Below are entries; output exactly the lines from the one with "O 0.584 8.543 29.927" to the one with "Si 2.808 8.232 11.364", both included, and nothing else.

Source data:
§

O 1.396 3.186 22.566
Al 4.66 6.51 22.742
O 6.227 9.217 22.703
O 7.356 1.71 22.943
Al 8.166 8.517 22.874
Al 8.233 3.202 22.984
Al 2.119 4.772 23.025
O 0.648 5.689 23.065
Al 7.183 5.653 23.107
Al 6.674 10.984 23.052
O 2.707 0.77 23.175
O 9.988 8.385 23.182
O 3.995 8.002 23.299
O 8.359 10.273 23.311
O 9.952 3.289 23.494
Al 2.394 8.688 23.495
Al 0.2 1.935 23.581
O 5.287 2.763 24.003
O 5.457 5.636 24.015
Al 10.816 7.035 23.985
O 7.652 7.234 23.98
O 10.785 10.901 24.225
O 7.876 4.425 24.321
O 3.004 4.162 24.399
Al 4.973 9.175 24.374
O 1.413 7.816 24.633
O 5.742 10.811 24.625
Al 4.757 4.25 24.723
O 3.173 9.717 24.788
Al 9.162 10.545 24.891
Al 2.188 0.447 25.047
Al 5.071 1.448 25.12
O 1.134 2.056 25.133
O 10.192 6.187 25.39
Al 8.832 5.062 25.618
O 3.443 1.578 25.729
Al 7.41 7.707 25.687
O 5.708 8.272 25.7
Al 2.343 3.201 25.849
O 8.52 9.138 25.778
O 8.645 0.821 26.101
Al 1.98 8.451 26.25
O 1.394 10.246 26.417
O 4.436 4.33 26.495
O 1.819 4.94 26.481
O 7.695 6.109 26.465
O 5.881 2.046 26.577
O 9.856 4.2 26.801
O 3.447 7.437 26.791
Al 0.26 5.741 26.925
Al 7.386 1.396 27.137
Al 3.338 5.699 27.089
O 0.785 7.523 27.215
Al 5.161 8.084 27.461
Al 8.218 9.689 27.485
O 2.671 2.899 27.741
Al 4.712 2.86 27.692
O 7.241 8.255 27.75
Al 0.399 10.842 27.771
Al 9.663 2.96 28.003
O 9.93 9.706 28.022
O 7.954 2.638 28.205
Al 7.598 6.553 28.203
O 7.062 10.894 28.158
O 10.622 1.507 28.334
O 5.628 6.517 28.282
O 4.683 9.434 28.381
O 9.436 6.855 28.534
Al 10.642 8.101 28.539
O 0.516 5.2 28.674
O 4.408 1.349 28.754
Al 2.678 1.52 28.939
O 3.286 5.26 28.867
O 1.8 10.901 28.928
O 5.582 3.766 28.965
Al 1.885 4.166 28.972
Al 5.457 10.767 29.106
O 7.957 5.195 29.308
Al 4.975 5.38 29.44
Al 7.26 3.617 29.554
Al 9.809 5.378 29.631
O 9.921 3.496 29.687
O 1.642 2.642 29.93
O 0.584 8.543 29.927
Al 10.836 2.043 30.203
Al 1.42 9.915 30.391
O 5.753 10.935 30.81
O 0.394 0.39 31.027
O 5.547 5.52 31.038
H 8.229 8.683 31.143
O 7.545 3.138 31.164
O 10.31 6.004 31.159
H 3.467 2.882 31.502
O 2.673 9.604 31.479
O 9.797 1.958 31.876
O 1.533 4.551 31.897

A periodic cell (Al54H4O92Si104, charge +1, net moment 1 μB), relaxed in r2SCAN:
254
Lattice="10.8885 0 0 0 10.8885 0 0.0498 0.3116 31.9149" pbc="T T T"
O 4.05 7.08 0.099
Si 0.236 5.284 0.504
Si 6.022 10.413 0.504
Si 8.356 2.565 0.573
Si 2.568 3.187 0.649
Si 5.121 5.914 0.551
Si 7.749 8.743 0.626
Si 10.679 0.41 0.694
Si 3.06 8.235 0.722
Si 1.392 6.938 1.79
Si 6.829 6.955 1.832
Si 6.873 1.31 1.857
Si 1.449 1.531 1.914
Si 9.585 4.142 1.866
Si 9.495 9.665 1.888
Si 4.108 4.316 1.964
Si 4.334 9.654 2.001
Si 5.519 2.817 3.137
Si 8.226 5.566 3.147
Si 2.854 0.138 3.204
Si 0.05 8.286 3.158
Si 8.22 0.106 3.349
Si 0.032 2.825 3.298
Si 2.717 5.631 3.292
Si 5.567 8.24 3.364
Si 6.877 4.187 4.519
Si 9.582 6.924 4.541
Si 1.44 9.647 4.521
Si 4.17 1.507 4.574
Si 1.405 4.212 4.62
Si 4.128 6.923 4.648
Si 9.596 1.467 4.662
Si 6.905 9.606 4.696
Si 0.1 0.09 5.94
Si 2.794 2.841 5.94
Si 8.218 2.857 5.947
Si 5.517 5.526 5.923
Si 0.045 5.577 5.941
Si 2.774 8.306 5.945
Si 5.51 0.124 5.952
Si 8.274 8.245 5.99
Si 1.447 1.459 7.302
Si 6.877 1.475 7.309
Si 4.164 4.183 7.292
Si 9.591 4.205 7.303
Si 1.431 6.925 7.298
Si 6.881 6.882 7.305
Si 4.146 9.646 7.302
Si 9.642 9.622 7.31
Si 8.263 0.099 8.64
Si 0.066 2.822 8.644
Si 2.807 5.548 8.636
Si 5.516 8.268 8.64
Si 2.8 0.1 8.668
Si 5.511 2.831 8.654
Si 8.248 5.547 8.674
Si 0.095 8.275 8.672
Si 4.159 1.466 10.005
Si 9.606 1.45 10.025
Si 1.438 4.186 9.989
Si 6.896 4.164 10.006
Si 4.177 6.89 10.007
Si 9.617 6.925 10.015
Si 1.453 9.621 10.034
Si 6.901 9.623 9.994
Si 5.566 0.135 11.329
Si 2.772 2.803 11.345
Si 0.09 5.555 11.348
Si 8.227 2.801 11.382
Si 5.577 5.541 11.354
Si 2.808 8.232 11.364
Si 8.254 8.269 11.376
Si 0.083 10.976 11.387
Si 4.201 4.138 12.629
Si 4.221 9.627 12.612
Si 9.594 4.202 12.678
Si 1.445 6.875 12.747
Si 6.888 1.45 12.79
Si 1.415 1.466 12.751
Si 6.957 6.865 12.752
Si 9.603 9.624 12.755
Si 2.887 5.462 13.983
Si 5.589 8.309 13.971
Si 2.85 10.926 13.969
Si 5.474 2.825 14.104
Si 10.887 2.872 14.069
Si 0.03 8.211 14.103
Si 8.317 5.489 14.165
Si 8.277 11.002 14.162
Si 4.221 6.928 15.223
Si 1.445 9.623 15.312
Si 4.132 1.379 15.424
Si 1.534 4.104 15.351
Si 6.812 4.202 15.501
Si 6.969 9.519 15.451
Si 9.536 1.593 15.566
Si 9.687 6.813 15.605
Si 0.529 0.542 16.459
Si 2.714 8.096 16.529
Si 2.249 2.205 16.574
Si 0.618 5.725 16.74
Si 5.761 5.95 16.67
Si 5.66 11.003 16.653
Si 8.145 8.037 16.917
Si 7.794 2.628 16.962
O 1.643 6.967 17.13
O 6.858 1.192 17.323
O 6.92 6.966 17.32
O 3.603 8.753 17.684
H 4.998 5.417 17.816
H 0.324 0.23 17.916
O 2.272 2.339 18.247
O 0.541 5.007 18.225
O 8.883 8.697 18.194
O 7.816 2.991 18.572
Al 7.269 1.039 19.149
Al 1.181 3.622 19.305
Al 1.77 0.882 19.373
Al 3.452 8.778 19.398
O 1.859 10.001 19.445
O 8.951 0.649 19.544
O 7.024 10.158 19.502
O 2.591 4.705 19.689
Al 1.238 6.079 19.75
O 5.256 7.715 19.733
Al 8.802 9.655 19.695
O 0.46 2.046 19.791
O 7.893 5.654 19.785
O 5.562 4.69 19.9
Al 6.24 6.316 20.042
O 2.275 7.565 20.028
O 10.742 7.207 20.102
O 6.033 1.778 20.151
Al 7.381 3.892 20.153
O 4.479 9.986 20.244
Al 0.896 8.77 20.426
Al 6.036 9.114 20.493
Al 4.665 0.772 20.635
O 2.986 1.314 20.585
O 0.314 4.678 20.591
Al 9.115 6.687 20.594
Al 9.872 1.641 20.652
Al 4.001 4.54 20.685
O 10.287 9.73 20.744
O 8.176 8.208 20.866
O 8.809 3.021 21.017
O 4.181 3.215 21.832
O 6.2 6.546 21.822
O 6.858 4.007 22.051
O 3.466 5.679 22.065
O 9.046 5.76 22.149
O 10.503 0.985 22.173
Al 2.924 1.96 22.238
Al 10.484 4.68 22.168
O 1.415 9.223 22.167
O 6.415 9.421 22.206
O 4.955 0.917 22.382
Al 5.749 2.605 22.492
O 1.624 3.203 22.462
Al 10.681 10.065 22.568
Al 8.112 8.589 22.699
Al 4.751 6.648 22.792
Al 8.331 3.139 22.858
O 7.296 1.705 22.975
Al 2.242 4.77 23.022
Al 7.232 5.644 23.073
O 0.763 5.741 23.054
O 9.941 8.353 23.093
Al 6.613 10.96 23.096
O 10.072 3.323 23.256
O 2.069 0.914 23.358
Al 0.475 2.04 23.42
O 4.103 8.184 23.353
Al 2.419 8.797 23.497
O 8.264 10.233 23.493
O 7.583 7.321 23.868
Al 10.857 7.09 23.964
O 5.487 5.664 24.053
O 5.303 2.822 24.24
O 7.977 4.421 24.237
O 10.825 10.645 24.354
O 3 4.213 24.488
O 1.439 7.853 24.618
O 5.624 10.775 24.643
Al 4.738 9.236 24.718
Al 4.735 4.346 24.859
O 3.029 9.755 24.933
Al 9.164 10.481 24.997
Al 1.809 0.467 25.117
Al 4.913 1.412 25.215
O 0.898 2.191 25.237
O 10.205 6.192 25.34
Al 8.831 5.094 25.596
Al 7.38 7.723 25.571
O 3.252 1.567 25.698
O 5.702 8.291 25.822
Al 2.237 3.21 25.885
O 8.468 9.093 25.934
O 8.603 0.822 26.126
Al 1.928 8.488 26.273
O 7.677 6.176 26.419
O 1.267 10.247 26.544
O 4.443 4.372 26.607
O 1.804 4.959 26.559
O 5.748 1.937 26.677
O 9.804 4.244 26.817
O 3.41 7.473 26.827
Al 0.229 5.758 26.943
Al 7.325 1.36 27.155
Al 3.326 5.737 27.177
O 0.732 7.534 27.216
Al 5.175 8.083 27.597
Al 8.139 9.62 27.639
O 2.648 2.9 27.786
Al 4.65 2.86 27.779
Al 0.303 10.824 27.892
Al 9.604 2.959 27.982
O 7.133 8.251 28.021
O 7.888 2.651 28.175
Al 7.562 6.542 28.199
O 9.849 9.685 28.163
O 7.011 10.89 28.221
O 5.548 6.448 28.269
O 10.54 1.505 28.38
O 4.607 9.457 28.426
O 9.407 6.833 28.515
Al 10.615 8.078 28.577
O 0.47 5.203 28.7
O 4.337 1.351 28.85
O 3.242 5.263 28.95
Al 2.61 1.523 28.992
O 5.543 3.738 29.043
Al 1.839 4.175 28.999
O 1.741 10.907 28.994
Al 5.398 10.78 29.159
O 7.907 5.193 29.302
Al 4.942 5.354 29.49
Al 7.241 3.604 29.567
Al 9.76 5.368 29.631
O 9.838 3.495 29.68
O 0.599 8.5 29.949
O 1.56 2.651 29.954
Al 10.759 2.047 30.215
Al 1.384 9.898 30.434
O 5.726 10.932 30.854
O 0.327 0.368 31.041
O 5.56 5.544 31.062
O 7.516 3.14 31.185
O 10.26 5.996 31.165
H 8.22 8.688 31.153
H 3.443 2.905 31.472
O 2.639 9.621 31.529
O 9.768 1.964 31.892
O 1.512 4.564 31.895

A periodic cell (Al54H4O92Si104, charge +2), relaxed in r2SCAN:
254
Lattice="10.8885 0 0 0 10.8885 0 0.0498 0.3116 31.9149" pbc="T T T"
O 4.069 7.071 0.089
Si 0.266 5.279 0.502
Si 5.131 5.896 0.537
Si 6.041 10.421 0.473
Si 8.378 2.557 0.56
Si 7.764 8.746 0.614
Si 10.704 0.403 0.692
Si 2.591 3.181 0.654
Si 3.084 8.234 0.707
Si 6.887 1.312 1.846
Si 1.413 6.942 1.784
Si 6.842 6.952 1.816
Si 1.464 1.532 1.919
Si 9.602 4.142 1.857
Si 9.508 9.665 1.885
Si 4.122 4.318 1.972
Si 4.354 9.663 1.981
Si 5.539 2.82 3.137
Si 8.243 5.571 3.137
Si 2.876 0.14 3.2
Si 0.067 8.29 3.155
Si 8.232 0.113 3.344
Si 0.045 2.831 3.297
Si 2.732 5.641 3.293
Si 5.583 8.249 3.349
Si 6.892 4.198 4.516
Si 9.594 6.933 4.539
Si 1.454 9.656 4.519
Si 4.185 1.514 4.576
Si 1.415 4.224 4.621
Si 4.143 6.939 4.645
Si 9.604 1.478 4.66
Si 6.913 9.614 4.692
Si 0.113 0.104 5.937
Si 2.808 2.855 5.939
Si 8.231 2.871 5.949
Si 5.531 5.542 5.92
Si 0.056 5.59 5.946
Si 2.787 8.32 5.948
Si 5.523 0.136 5.96
Si 8.286 8.26 5.988
Si 1.455 1.478 7.302
Si 6.888 1.494 7.316
Si 4.175 4.204 7.291
Si 9.599 4.223 7.31
Si 1.441 6.942 7.304
Si 6.89 6.9 7.305
Si 9.651 9.642 7.31
Si 4.151 9.66 7.315
Si 8.278 0.123 8.646
Si 0.079 2.843 8.649
Si 2.819 5.567 8.642
Si 5.528 8.285 8.649
Si 2.802 0.124 8.677
Si 5.521 2.857 8.658
Si 8.255 5.571 8.679
Si 0.101 8.298 8.676
Si 4.163 1.495 10.007
Si 9.617 1.481 10.035
Si 1.446 4.211 9.998
Si 6.901 4.196 10.016
Si 4.183 6.91 10.021
Si 9.624 6.95 10.022
Si 1.45 9.644 10.048
Si 6.913 9.646 9.996
Si 5.573 0.16 11.322
Si 0.087 0.124 11.41
Si 2.782 2.831 11.358
Si 8.245 2.846 11.389
Si 0.099 5.586 11.355
Si 5.587 5.57 11.377
Si 2.808 8.256 11.376
Si 8.259 8.294 11.389
Si 4.225 9.662 12.61
Si 4.195 4.173 12.654
Si 9.603 4.25 12.7
Si 1.424 1.502 12.774
Si 6.888 1.488 12.774
Si 1.443 6.904 12.764
Si 6.962 6.901 12.779
Si 9.606 9.644 12.775
Si 2.885 5.502 14.013
Si 5.567 8.345 13.984
Si 2.861 10.945 13.983
Si 5.514 2.871 14.111
Si 10.895 2.918 14.086
Si 0.041 8.247 14.132
Si 8.285 0.191 14.162
Si 8.326 5.536 14.198
Si 4.218 6.968 15.26
Si 1.468 9.652 15.342
Si 4.109 1.44 15.44
Si 1.534 4.144 15.386
Si 6.844 4.213 15.531
Si 7.001 9.524 15.455
Si 9.54 1.634 15.579
Si 9.689 6.873 15.648
Si 5.864 0.333 16.458
Si 0.519 0.565 16.455
Si 2.23 2.237 16.625
Si 2.725 8.139 16.593
Si 5.762 5.955 16.674
Si 0.607 5.773 16.762
Si 7.89 2.715 17.046
Si 8.132 8.07 16.986
O 1.647 6.999 17.157
O 6.911 6.991 17.306
O 6.809 1.285 17.504
H 4.996 5.42 17.815
O 3.609 8.773 17.775
H 0.252 0.245 17.891
O 0.465 5.042 18.23
O 2.273 2.33 18.289
O 8.717 8.817 18.282
O 8.073 3.217 18.551
Al 1.113 3.641 19.27
Al 1.667 0.867 19.365
Al 7.12 1.05 19.393
O 1.675 10.014 19.379
Al 3.575 8.466 19.47
O 2.533 4.707 19.635
O 8.815 0.676 19.703
O 0.354 2.078 19.686
O 5.308 7.751 19.691
O 7.877 5.687 19.841
Al 1.157 6.063 19.783
Al 8.68 9.688 19.835
O 6.802 10.235 19.783
O 5.474 4.791 19.891
O 2.214 7.505 20.043
Al 6.239 6.329 20.085
O 10.684 7.224 20.107
Al 7.419 3.873 20.207
O 6.451 2.301 20.364
Al 0.85 8.789 20.378
Al 3.936 4.553 20.635
O 0.316 4.673 20.62
O 2.739 1.155 20.73
Al 9.84 1.724 20.675
Al 9.081 6.709 20.668
Al 5.898 9.091 20.764
O 4.135 9.541 20.776
O 10.229 9.721 20.786
O 8.136 8.234 20.954
O 9.003 3.224 21.179
O 4.1 3.166 21.701
Al 3.631 10.883 21.716
O 6.132 6.605 21.85
O 5.186 0.711 22.128
O 10.594 1.029 22.118
Al 5.773 2.471 22.12
O 6.851 4.076 22.093
Al 10.323 4.528 22.132
O 3.365 5.633 22.067
Al 2.731 2.178 22.162
O 9.012 5.795 22.221
O 1.458 9.302 22.169
O 6.383 9.269 22.461
Al 10.638 10.088 22.536
O 1.397 3.172 22.578
Al 4.667 6.583 22.794
Al 8.128 8.551 22.795
O 7.329 1.69 22.943
Al 8.201 3.189 23.013
Al 2.108 4.773 23.047
O 0.628 5.678 23.052
Al 7.168 5.661 23.118
O 9.973 8.375 23.146
Al 6.658 10.949 23.059
O 2.706 0.718 23.216
O 4.035 8.121 23.347
O 8.366 10.27 23.402
O 9.925 3.313 23.492
Al 2.362 8.692 23.526
Al 0.187 1.981 23.585
O 5.259 2.744 24.019
Al 10.784 7.023 23.971
O 7.62 7.283 23.952
O 5.433 5.657 24.054
O 7.849 4.436 24.336
O 10.848 10.845 24.261
O 2.987 4.143 24.411
O 1.387 7.783 24.632
Al 4.792 9.193 24.642
O 5.64 10.76 24.596
Al 4.741 4.245 24.735
O 3.047 9.672 24.936
Al 9.188 10.531 24.958
Al 2.03 0.433 25.098
Al 4.989 1.422 25.118
O 1.072 2.084 25.152
O 10.17 6.176 25.382
Al 8.808 5.067 25.638
O 3.363 1.539 25.738
Al 7.401 7.72 25.654
O 5.703 8.272 25.8
Al 2.318 3.197 25.874
O 8.485 9.149 25.885
O 8.66 0.898 26.059
Al 1.936 8.45 26.273
O 4.412 4.302 26.508
O 1.808 4.941 26.49
O 7.684 6.154 26.47
O 1.282 10.234 26.48
O 5.831 1.989 26.572
O 9.827 4.201 26.815
O 3.421 7.435 26.813
Al 0.243 5.73 26.931
Al 7.371 1.379 27.108
Al 3.332 5.692 27.118
O 0.744 7.511 27.225
Al 5.161 8.059 27.564
Al 8.175 9.622 27.613
Al 4.69 2.833 27.703
O 2.636 2.885 27.757
O 7.173 8.239 27.925
Al 0.342 10.815 27.854
Al 9.629 2.942 28.002
O 9.883 9.678 28.131
O 7.917 2.626 28.19
Al 7.575 6.532 28.229
O 7.038 10.892 28.152
O 5.579 6.452 28.281
O 10.578 1.49 28.369
O 4.64 9.432 28.421
O 9.412 6.835 28.555
Al 10.633 8.066 28.585
O 0.492 5.185 28.68
O 4.375 1.335 28.768
O 3.26 5.235 28.892
Al 2.646 1.508 28.956
O 5.558 3.727 28.983
Al 1.856 4.151 28.994
O 1.776 10.889 28.96
Al 5.434 10.77 29.119
O 7.93 5.168 29.313
Al 4.947 5.334 29.464
Al 7.241 3.586 29.558
Al 9.784 5.354 29.637
O 9.886 3.481 29.69
O 0.617 8.503 29.949
O 1.609 2.627 29.95
Al 10.804 2.03 30.215
Al 1.417 9.896 30.418
O 5.761 10.946 30.816
O 0.368 0.364 31.039
O 5.542 5.502 31.05
H 8.247 8.689 31.145
O 7.532 3.119 31.172
O 10.295 5.99 31.16
H 3.474 2.893 31.488
O 2.678 9.617 31.505
O 9.792 1.952 31.888
O 1.539 4.556 31.889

§

**ANSWER**
O 0.584 8.543 29.927
Al 10.836 2.043 30.203
Al 1.42 9.915 30.391
O 5.753 10.935 30.81
O 0.394 0.39 31.027
O 5.547 5.52 31.038
H 8.229 8.683 31.143
O 7.545 3.138 31.164
O 10.31 6.004 31.159
H 3.467 2.882 31.502
O 2.673 9.604 31.479
O 9.797 1.958 31.876
O 1.533 4.551 31.897

A periodic cell (Al54H4O92Si104, charge +1, net moment 1 μB), relaxed in r2SCAN:
254
Lattice="10.8885 0 0 0 10.8885 0 0.0498 0.3116 31.9149" pbc="T T T"
O 4.05 7.08 0.099
Si 0.236 5.284 0.504
Si 6.022 10.413 0.504
Si 8.356 2.565 0.573
Si 2.568 3.187 0.649
Si 5.121 5.914 0.551
Si 7.749 8.743 0.626
Si 10.679 0.41 0.694
Si 3.06 8.235 0.722
Si 1.392 6.938 1.79
Si 6.829 6.955 1.832
Si 6.873 1.31 1.857
Si 1.449 1.531 1.914
Si 9.585 4.142 1.866
Si 9.495 9.665 1.888
Si 4.108 4.316 1.964
Si 4.334 9.654 2.001
Si 5.519 2.817 3.137
Si 8.226 5.566 3.147
Si 2.854 0.138 3.204
Si 0.05 8.286 3.158
Si 8.22 0.106 3.349
Si 0.032 2.825 3.298
Si 2.717 5.631 3.292
Si 5.567 8.24 3.364
Si 6.877 4.187 4.519
Si 9.582 6.924 4.541
Si 1.44 9.647 4.521
Si 4.17 1.507 4.574
Si 1.405 4.212 4.62
Si 4.128 6.923 4.648
Si 9.596 1.467 4.662
Si 6.905 9.606 4.696
Si 0.1 0.09 5.94
Si 2.794 2.841 5.94
Si 8.218 2.857 5.947
Si 5.517 5.526 5.923
Si 0.045 5.577 5.941
Si 2.774 8.306 5.945
Si 5.51 0.124 5.952
Si 8.274 8.245 5.99
Si 1.447 1.459 7.302
Si 6.877 1.475 7.309
Si 4.164 4.183 7.292
Si 9.591 4.205 7.303
Si 1.431 6.925 7.298
Si 6.881 6.882 7.305
Si 4.146 9.646 7.302
Si 9.642 9.622 7.31
Si 8.263 0.099 8.64
Si 0.066 2.822 8.644
Si 2.807 5.548 8.636
Si 5.516 8.268 8.64
Si 2.8 0.1 8.668
Si 5.511 2.831 8.654
Si 8.248 5.547 8.674
Si 0.095 8.275 8.672
Si 4.159 1.466 10.005
Si 9.606 1.45 10.025
Si 1.438 4.186 9.989
Si 6.896 4.164 10.006
Si 4.177 6.89 10.007
Si 9.617 6.925 10.015
Si 1.453 9.621 10.034
Si 6.901 9.623 9.994
Si 5.566 0.135 11.329
Si 2.772 2.803 11.345
Si 0.09 5.555 11.348
Si 8.227 2.801 11.382
Si 5.577 5.541 11.354
Si 2.808 8.232 11.364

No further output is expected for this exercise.